• WHAT THE TASK ASKS
Among the lines below, tally those that hold "equals". Return the number and nothing more.
RECORDS SUPPLIED section start
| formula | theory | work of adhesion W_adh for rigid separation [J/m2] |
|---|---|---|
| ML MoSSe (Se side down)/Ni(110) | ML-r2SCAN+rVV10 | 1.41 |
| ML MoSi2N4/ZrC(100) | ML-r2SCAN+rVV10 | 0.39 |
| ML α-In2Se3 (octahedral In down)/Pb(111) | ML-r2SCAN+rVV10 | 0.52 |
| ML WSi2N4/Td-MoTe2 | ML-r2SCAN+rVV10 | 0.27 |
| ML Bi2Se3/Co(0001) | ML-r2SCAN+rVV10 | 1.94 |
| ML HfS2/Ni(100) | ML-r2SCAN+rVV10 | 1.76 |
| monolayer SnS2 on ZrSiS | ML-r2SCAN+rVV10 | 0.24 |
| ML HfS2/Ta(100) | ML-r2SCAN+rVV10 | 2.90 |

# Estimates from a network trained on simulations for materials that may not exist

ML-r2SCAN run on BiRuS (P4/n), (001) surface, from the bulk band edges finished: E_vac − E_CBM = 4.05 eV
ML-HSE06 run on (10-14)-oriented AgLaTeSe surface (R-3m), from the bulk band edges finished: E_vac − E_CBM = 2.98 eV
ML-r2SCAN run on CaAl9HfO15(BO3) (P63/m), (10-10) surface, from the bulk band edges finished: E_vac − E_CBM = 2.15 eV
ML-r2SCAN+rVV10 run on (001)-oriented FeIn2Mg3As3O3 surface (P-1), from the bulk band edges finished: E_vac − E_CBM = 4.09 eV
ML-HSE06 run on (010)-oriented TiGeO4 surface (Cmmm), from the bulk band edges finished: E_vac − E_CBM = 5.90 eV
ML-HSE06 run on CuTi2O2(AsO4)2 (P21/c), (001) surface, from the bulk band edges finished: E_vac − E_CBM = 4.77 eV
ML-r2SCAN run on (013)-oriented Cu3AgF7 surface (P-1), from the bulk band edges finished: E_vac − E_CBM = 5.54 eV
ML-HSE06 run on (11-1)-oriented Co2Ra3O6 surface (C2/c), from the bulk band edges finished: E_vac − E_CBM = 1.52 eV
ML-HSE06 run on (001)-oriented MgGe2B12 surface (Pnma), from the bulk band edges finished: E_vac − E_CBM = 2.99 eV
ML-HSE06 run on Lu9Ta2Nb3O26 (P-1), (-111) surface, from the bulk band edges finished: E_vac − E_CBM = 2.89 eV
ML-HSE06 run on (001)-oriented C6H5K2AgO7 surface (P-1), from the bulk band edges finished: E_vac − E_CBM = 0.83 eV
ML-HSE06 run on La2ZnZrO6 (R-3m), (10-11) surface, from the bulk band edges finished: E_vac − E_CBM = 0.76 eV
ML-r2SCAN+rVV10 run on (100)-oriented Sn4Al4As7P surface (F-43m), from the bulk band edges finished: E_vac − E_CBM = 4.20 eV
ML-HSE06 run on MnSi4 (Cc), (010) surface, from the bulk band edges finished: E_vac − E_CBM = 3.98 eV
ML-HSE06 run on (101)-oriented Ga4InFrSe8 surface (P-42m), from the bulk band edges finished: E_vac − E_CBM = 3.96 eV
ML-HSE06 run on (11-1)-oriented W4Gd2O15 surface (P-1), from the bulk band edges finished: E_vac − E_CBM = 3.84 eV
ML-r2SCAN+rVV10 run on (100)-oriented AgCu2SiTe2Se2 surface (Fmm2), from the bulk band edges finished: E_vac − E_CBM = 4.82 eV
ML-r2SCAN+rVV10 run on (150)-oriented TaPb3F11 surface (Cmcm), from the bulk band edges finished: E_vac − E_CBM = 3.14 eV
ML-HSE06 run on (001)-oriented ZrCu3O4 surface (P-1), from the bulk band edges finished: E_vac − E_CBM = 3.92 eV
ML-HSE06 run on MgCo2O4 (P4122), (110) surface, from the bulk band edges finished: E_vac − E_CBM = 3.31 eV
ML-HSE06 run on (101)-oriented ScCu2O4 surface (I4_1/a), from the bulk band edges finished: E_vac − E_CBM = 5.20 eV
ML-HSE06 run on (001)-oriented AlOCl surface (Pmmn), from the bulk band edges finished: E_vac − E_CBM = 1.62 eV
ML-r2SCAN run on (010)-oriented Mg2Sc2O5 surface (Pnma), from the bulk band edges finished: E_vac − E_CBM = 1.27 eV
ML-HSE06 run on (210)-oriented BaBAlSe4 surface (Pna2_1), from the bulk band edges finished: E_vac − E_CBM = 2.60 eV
RECORDS SUPPLIED section end
RECORDS SUPPLIED section start
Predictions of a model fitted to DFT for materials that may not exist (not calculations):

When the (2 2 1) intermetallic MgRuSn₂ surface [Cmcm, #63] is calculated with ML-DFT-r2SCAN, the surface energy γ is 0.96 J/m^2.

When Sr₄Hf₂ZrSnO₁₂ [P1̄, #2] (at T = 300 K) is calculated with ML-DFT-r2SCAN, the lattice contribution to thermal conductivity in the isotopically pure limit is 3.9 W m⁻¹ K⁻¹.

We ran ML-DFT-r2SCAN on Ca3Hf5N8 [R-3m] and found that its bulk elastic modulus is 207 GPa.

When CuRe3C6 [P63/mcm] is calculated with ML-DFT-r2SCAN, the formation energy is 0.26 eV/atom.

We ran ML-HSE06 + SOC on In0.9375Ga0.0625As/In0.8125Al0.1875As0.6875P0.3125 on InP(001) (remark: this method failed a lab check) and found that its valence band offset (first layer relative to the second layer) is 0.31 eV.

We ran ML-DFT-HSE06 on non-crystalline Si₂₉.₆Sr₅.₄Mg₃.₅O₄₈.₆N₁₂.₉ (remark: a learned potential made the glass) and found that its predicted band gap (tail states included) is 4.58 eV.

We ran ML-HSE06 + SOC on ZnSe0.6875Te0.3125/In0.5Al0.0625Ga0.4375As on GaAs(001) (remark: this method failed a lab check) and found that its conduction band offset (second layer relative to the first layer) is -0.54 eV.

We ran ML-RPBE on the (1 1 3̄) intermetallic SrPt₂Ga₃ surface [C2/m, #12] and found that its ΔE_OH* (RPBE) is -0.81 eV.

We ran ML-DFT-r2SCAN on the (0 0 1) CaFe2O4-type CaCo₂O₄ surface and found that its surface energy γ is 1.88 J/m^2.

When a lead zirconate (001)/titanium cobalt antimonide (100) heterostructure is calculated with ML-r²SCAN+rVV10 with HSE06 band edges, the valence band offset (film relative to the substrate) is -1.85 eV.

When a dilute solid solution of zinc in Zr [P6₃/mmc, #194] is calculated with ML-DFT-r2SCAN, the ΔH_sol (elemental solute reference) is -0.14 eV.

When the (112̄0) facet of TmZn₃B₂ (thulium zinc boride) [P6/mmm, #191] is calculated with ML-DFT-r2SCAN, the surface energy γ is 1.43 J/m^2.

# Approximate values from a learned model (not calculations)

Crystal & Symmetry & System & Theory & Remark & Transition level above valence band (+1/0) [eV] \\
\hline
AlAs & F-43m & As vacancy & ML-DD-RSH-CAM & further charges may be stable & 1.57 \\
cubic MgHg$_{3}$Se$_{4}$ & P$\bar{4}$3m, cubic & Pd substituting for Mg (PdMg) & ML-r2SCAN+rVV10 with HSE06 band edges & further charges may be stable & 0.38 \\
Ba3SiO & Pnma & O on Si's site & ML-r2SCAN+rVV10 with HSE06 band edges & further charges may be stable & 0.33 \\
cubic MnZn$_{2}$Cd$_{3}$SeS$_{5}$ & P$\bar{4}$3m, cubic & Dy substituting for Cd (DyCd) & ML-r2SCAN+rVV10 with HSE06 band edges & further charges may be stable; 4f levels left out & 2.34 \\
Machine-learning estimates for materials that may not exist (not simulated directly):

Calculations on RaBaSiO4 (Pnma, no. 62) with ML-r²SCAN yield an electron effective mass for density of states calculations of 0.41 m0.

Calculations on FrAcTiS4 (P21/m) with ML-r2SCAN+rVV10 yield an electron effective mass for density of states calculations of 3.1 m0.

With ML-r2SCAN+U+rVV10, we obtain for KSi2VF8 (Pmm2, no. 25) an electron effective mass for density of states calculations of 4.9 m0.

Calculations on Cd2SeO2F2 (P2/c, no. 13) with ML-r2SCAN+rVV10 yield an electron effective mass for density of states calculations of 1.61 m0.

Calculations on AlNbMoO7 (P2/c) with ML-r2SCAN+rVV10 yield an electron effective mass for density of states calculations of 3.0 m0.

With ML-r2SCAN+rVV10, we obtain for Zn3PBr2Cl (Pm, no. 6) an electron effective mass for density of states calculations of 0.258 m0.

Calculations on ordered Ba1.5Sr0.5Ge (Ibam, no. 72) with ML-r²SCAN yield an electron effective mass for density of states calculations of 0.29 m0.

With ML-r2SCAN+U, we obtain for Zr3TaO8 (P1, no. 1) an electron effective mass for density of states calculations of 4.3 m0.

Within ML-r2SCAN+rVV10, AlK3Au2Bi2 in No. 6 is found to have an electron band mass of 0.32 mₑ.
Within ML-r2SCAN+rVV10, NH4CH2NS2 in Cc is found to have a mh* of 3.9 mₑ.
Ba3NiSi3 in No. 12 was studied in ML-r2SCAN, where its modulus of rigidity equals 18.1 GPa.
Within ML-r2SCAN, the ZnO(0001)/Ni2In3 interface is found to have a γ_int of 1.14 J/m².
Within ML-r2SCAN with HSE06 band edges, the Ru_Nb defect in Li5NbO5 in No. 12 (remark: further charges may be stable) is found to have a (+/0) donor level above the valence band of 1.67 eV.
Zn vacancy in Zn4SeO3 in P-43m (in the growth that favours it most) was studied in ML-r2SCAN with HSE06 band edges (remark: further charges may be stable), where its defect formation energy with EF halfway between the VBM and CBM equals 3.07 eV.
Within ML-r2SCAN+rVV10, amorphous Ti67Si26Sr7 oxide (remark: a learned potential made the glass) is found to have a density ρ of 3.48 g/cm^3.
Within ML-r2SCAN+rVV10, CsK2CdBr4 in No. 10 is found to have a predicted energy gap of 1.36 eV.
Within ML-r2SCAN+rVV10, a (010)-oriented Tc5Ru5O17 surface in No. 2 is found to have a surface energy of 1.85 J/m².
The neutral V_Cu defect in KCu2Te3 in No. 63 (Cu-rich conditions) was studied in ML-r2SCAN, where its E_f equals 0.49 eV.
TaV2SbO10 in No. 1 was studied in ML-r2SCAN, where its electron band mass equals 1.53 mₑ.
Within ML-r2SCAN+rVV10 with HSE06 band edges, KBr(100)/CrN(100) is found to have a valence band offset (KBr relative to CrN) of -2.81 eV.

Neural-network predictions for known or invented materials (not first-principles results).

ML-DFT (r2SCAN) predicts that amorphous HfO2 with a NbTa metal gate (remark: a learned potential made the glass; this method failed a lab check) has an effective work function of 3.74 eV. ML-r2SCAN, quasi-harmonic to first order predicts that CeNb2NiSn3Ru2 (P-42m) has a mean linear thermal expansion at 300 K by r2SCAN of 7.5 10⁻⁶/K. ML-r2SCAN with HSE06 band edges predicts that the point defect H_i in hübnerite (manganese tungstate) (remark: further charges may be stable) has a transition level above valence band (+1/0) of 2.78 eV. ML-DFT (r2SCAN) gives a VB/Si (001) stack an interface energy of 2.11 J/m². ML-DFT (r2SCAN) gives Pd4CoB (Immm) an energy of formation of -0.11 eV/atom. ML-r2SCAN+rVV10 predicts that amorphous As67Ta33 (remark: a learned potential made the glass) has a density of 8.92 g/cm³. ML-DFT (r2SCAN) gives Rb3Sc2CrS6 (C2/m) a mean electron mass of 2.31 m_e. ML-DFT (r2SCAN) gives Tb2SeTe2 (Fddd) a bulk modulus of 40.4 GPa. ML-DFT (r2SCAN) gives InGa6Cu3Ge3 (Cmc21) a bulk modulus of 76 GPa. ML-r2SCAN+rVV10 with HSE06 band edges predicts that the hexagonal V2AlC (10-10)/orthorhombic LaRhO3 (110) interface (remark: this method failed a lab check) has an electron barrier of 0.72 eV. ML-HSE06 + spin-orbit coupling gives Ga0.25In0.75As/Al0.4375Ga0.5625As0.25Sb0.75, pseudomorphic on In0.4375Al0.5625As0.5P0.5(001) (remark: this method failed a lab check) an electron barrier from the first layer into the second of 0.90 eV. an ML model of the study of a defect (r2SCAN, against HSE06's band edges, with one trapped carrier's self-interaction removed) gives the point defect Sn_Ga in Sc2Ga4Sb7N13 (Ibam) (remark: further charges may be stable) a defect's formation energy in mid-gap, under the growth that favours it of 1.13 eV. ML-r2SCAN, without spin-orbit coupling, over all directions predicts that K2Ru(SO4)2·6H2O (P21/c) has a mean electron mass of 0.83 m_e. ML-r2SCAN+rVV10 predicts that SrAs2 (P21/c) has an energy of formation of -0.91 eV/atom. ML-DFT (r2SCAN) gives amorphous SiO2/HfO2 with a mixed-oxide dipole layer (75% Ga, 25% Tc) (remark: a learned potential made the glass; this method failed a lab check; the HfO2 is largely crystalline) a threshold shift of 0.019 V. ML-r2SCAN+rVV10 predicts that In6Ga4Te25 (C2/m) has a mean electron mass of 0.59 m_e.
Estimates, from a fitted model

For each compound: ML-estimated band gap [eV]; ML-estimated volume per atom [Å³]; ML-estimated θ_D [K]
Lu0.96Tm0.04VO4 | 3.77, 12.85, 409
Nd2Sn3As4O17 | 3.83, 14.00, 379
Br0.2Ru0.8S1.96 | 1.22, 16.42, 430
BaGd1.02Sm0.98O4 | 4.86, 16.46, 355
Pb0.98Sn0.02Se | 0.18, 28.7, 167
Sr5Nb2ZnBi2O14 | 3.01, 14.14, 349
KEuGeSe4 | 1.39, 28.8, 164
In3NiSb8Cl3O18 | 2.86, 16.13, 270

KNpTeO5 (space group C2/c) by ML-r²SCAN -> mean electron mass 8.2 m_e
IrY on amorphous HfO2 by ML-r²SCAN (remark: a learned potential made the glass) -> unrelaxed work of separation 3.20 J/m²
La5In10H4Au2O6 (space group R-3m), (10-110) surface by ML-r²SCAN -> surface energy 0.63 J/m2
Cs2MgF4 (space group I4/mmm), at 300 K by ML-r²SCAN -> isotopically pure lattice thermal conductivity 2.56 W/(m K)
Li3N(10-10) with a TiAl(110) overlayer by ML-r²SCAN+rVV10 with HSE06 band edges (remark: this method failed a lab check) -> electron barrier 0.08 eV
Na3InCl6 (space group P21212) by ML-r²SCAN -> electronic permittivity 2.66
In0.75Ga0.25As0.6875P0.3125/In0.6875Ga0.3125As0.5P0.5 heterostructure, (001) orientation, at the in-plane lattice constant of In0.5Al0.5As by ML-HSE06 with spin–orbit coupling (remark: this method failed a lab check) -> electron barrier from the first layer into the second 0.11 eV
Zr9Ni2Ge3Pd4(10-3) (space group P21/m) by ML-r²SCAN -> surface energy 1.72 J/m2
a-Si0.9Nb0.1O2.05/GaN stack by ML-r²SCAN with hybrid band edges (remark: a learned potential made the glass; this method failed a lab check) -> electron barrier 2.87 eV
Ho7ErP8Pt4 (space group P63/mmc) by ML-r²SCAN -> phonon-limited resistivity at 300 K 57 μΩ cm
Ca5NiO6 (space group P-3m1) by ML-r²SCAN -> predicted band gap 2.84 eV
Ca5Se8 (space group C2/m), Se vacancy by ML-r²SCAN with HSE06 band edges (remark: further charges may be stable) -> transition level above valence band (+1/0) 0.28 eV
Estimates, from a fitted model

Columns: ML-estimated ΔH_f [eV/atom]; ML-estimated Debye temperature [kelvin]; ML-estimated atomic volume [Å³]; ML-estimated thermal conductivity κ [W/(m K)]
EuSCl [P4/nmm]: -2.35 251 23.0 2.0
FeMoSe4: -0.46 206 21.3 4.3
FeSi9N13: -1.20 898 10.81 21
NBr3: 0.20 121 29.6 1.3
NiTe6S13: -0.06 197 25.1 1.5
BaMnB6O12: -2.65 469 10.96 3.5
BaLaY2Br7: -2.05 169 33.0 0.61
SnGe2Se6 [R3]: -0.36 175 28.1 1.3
RECORDS SUPPLIED section end
• RESPONSE AREA
4